_What you need to do:_
Once the line with "Ce4Mg3N6O24: -1.80 60" is found in the data, output it and each following line exactly, up to and including the line with "Pb0.77Cd0.23Te: -0.37 40.2", and nothing before or after.

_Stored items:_

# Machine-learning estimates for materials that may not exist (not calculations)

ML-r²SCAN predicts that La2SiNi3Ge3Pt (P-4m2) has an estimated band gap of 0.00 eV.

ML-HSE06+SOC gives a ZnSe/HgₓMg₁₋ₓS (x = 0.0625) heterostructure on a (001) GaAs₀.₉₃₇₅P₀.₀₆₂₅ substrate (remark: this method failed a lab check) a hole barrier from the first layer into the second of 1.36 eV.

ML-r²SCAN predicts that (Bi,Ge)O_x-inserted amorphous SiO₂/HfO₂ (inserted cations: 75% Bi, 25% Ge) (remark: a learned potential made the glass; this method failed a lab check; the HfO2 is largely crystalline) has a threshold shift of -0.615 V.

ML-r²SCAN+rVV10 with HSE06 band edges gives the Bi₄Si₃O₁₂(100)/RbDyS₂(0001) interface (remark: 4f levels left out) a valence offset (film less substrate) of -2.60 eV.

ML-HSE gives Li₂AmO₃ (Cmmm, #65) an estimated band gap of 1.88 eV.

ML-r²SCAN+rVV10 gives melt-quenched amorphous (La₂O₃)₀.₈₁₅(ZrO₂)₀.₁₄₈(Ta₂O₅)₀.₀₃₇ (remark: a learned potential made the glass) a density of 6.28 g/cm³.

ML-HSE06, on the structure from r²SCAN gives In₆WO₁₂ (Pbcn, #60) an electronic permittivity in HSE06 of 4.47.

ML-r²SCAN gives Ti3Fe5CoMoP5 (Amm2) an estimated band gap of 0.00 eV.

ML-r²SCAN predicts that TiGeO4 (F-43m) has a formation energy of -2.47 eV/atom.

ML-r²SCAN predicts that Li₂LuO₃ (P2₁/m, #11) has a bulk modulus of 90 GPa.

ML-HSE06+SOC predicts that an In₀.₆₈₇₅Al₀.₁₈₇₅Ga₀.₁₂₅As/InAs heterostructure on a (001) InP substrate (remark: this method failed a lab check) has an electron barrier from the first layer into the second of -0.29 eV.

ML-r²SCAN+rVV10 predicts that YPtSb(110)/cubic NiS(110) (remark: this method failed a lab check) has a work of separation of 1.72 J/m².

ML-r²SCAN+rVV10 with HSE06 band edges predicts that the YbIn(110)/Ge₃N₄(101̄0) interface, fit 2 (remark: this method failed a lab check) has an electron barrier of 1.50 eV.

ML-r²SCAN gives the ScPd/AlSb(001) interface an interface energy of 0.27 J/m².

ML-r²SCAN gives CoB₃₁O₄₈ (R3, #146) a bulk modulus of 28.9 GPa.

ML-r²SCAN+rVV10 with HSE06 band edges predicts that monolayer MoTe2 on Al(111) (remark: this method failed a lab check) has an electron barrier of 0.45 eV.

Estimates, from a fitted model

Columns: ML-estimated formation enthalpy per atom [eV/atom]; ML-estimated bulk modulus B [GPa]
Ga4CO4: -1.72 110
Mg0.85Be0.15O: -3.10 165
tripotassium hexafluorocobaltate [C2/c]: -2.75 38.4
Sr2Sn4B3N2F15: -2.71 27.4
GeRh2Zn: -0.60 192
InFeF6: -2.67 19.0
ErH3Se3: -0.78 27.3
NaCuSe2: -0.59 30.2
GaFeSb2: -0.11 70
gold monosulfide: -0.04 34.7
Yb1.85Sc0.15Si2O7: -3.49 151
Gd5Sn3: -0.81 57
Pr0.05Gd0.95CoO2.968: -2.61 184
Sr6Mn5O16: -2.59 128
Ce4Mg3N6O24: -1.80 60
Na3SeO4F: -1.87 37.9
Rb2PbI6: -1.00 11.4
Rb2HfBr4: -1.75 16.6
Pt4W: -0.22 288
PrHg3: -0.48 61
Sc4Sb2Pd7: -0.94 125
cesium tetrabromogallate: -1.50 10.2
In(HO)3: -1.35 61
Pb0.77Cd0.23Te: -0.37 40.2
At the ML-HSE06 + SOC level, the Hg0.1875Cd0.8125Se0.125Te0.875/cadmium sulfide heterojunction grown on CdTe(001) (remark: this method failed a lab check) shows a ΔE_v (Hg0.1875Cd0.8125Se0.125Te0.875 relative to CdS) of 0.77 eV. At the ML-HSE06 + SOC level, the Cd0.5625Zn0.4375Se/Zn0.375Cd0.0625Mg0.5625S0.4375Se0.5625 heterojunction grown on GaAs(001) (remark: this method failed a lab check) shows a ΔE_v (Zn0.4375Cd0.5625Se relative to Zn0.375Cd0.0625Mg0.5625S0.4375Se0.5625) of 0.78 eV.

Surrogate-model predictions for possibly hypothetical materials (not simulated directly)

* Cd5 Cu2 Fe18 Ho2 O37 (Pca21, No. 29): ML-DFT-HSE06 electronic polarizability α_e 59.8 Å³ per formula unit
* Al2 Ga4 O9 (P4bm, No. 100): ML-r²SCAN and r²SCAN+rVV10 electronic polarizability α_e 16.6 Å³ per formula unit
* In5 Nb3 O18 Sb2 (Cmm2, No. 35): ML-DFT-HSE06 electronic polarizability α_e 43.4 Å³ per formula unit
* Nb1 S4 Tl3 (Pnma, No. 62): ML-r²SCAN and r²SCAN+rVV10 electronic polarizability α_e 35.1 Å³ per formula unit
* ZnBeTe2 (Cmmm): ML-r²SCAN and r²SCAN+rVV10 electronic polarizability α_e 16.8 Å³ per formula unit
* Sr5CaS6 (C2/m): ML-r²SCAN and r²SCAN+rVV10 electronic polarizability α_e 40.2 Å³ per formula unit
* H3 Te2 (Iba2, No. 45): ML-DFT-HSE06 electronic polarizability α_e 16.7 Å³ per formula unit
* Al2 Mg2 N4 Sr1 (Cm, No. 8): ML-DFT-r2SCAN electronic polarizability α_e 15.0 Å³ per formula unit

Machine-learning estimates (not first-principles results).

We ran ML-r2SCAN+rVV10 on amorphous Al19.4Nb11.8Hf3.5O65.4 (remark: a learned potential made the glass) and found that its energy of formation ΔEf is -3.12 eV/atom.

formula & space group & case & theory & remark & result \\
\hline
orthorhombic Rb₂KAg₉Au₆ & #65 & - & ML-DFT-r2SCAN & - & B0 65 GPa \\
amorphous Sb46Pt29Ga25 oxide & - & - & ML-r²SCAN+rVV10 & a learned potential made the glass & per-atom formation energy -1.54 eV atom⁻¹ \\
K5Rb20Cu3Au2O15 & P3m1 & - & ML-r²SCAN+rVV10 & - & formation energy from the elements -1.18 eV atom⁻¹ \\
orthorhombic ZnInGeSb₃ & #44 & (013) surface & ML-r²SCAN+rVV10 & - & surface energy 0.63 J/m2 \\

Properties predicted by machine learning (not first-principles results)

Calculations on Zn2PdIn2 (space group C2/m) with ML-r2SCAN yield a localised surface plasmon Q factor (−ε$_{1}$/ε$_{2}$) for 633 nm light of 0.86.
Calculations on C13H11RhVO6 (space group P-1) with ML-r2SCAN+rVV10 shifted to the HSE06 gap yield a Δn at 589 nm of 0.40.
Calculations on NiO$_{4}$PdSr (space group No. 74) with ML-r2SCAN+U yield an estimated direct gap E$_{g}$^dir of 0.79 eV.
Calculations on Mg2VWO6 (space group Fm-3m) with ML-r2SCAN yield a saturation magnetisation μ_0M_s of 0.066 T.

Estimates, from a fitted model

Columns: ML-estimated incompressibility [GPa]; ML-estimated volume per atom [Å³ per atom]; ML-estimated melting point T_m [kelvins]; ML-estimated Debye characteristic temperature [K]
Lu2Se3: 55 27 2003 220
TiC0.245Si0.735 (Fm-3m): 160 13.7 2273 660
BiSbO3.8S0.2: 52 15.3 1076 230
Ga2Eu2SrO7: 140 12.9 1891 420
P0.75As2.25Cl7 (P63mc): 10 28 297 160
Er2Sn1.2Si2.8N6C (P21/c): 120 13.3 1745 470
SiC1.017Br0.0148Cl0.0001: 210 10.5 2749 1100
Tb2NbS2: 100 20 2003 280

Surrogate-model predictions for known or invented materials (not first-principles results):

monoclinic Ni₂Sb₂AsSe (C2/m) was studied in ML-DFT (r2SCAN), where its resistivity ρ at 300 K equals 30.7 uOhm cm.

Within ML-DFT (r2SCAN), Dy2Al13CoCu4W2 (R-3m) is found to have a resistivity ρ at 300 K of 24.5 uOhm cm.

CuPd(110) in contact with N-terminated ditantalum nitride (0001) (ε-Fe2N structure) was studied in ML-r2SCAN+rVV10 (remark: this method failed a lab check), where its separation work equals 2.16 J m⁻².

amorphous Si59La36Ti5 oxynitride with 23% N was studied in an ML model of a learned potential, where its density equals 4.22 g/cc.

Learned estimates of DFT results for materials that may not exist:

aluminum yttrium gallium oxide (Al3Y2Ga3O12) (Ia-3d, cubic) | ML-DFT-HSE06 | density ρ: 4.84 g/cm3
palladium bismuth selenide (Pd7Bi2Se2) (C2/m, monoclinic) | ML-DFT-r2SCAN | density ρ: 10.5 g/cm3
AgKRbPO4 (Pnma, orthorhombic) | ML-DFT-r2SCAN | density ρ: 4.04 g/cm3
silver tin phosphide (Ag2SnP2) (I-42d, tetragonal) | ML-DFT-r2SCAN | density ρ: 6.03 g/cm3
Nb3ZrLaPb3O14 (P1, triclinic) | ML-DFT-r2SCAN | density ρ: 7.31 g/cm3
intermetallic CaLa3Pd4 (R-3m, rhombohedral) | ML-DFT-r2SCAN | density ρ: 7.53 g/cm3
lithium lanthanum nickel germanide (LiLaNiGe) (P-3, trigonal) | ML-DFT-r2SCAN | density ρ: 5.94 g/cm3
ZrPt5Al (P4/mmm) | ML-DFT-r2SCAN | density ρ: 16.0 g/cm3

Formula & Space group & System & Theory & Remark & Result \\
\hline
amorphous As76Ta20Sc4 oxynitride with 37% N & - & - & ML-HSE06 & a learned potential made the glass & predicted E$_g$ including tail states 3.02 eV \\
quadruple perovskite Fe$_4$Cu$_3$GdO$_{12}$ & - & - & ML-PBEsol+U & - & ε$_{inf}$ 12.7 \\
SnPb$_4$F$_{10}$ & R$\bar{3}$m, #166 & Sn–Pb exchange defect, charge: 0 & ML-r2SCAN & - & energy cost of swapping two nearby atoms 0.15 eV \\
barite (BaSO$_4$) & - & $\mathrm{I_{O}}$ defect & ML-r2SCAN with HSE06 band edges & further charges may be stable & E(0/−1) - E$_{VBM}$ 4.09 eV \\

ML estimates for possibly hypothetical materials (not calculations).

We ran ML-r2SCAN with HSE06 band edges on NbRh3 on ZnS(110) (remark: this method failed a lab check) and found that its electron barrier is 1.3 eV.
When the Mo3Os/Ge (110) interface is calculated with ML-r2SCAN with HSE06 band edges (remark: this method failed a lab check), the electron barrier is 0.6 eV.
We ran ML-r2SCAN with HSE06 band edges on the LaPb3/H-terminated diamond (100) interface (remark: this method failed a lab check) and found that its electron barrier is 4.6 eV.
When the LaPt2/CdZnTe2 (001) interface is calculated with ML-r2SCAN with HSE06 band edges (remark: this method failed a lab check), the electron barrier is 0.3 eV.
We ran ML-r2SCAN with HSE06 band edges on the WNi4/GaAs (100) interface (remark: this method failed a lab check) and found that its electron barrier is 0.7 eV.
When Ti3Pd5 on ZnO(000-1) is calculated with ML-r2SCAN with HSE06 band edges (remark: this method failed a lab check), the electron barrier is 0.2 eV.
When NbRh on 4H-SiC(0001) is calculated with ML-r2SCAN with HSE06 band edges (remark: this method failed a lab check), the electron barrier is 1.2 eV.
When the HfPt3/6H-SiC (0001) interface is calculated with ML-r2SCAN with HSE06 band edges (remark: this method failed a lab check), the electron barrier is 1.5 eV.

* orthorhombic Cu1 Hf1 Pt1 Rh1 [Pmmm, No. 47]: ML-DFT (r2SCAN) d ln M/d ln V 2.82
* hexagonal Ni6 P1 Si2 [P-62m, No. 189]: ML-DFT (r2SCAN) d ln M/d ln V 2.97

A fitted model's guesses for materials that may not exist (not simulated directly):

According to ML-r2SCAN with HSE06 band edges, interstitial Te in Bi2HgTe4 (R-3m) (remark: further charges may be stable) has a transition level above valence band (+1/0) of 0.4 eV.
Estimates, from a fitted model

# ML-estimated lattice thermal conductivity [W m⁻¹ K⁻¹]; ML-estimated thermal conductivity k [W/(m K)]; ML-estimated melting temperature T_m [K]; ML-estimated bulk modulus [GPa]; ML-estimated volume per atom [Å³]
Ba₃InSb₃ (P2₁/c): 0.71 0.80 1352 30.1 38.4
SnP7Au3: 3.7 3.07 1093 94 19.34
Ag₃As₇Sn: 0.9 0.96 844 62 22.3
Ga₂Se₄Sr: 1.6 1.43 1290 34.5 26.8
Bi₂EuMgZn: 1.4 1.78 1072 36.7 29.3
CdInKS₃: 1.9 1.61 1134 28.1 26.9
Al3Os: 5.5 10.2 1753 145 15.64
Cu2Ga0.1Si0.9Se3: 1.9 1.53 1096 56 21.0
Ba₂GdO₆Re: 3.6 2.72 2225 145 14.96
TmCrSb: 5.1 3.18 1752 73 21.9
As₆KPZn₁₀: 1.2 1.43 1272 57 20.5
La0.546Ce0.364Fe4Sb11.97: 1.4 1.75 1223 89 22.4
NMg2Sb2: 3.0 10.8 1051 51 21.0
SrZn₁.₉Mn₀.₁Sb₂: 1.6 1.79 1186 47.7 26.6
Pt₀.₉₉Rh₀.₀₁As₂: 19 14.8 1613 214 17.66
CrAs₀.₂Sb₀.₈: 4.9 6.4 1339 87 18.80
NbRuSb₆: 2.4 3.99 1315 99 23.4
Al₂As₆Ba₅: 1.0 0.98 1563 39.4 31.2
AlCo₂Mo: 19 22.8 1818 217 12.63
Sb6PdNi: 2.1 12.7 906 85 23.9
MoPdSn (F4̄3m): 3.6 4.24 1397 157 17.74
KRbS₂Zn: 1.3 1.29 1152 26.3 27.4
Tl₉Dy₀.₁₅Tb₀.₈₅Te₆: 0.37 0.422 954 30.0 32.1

_Result for this exercise:_
Ce4Mg3N6O24: -1.80 60
Na3SeO4F: -1.87 37.9
Rb2PbI6: -1.00 11.4
Rb2HfBr4: -1.75 16.6
Pt4W: -0.22 288
PrHg3: -0.48 61
Sc4Sb2Pd7: -0.94 125
cesium tetrabromogallate: -1.50 10.2
In(HO)3: -1.35 61
Pb0.77Cd0.23Te: -0.37 40.2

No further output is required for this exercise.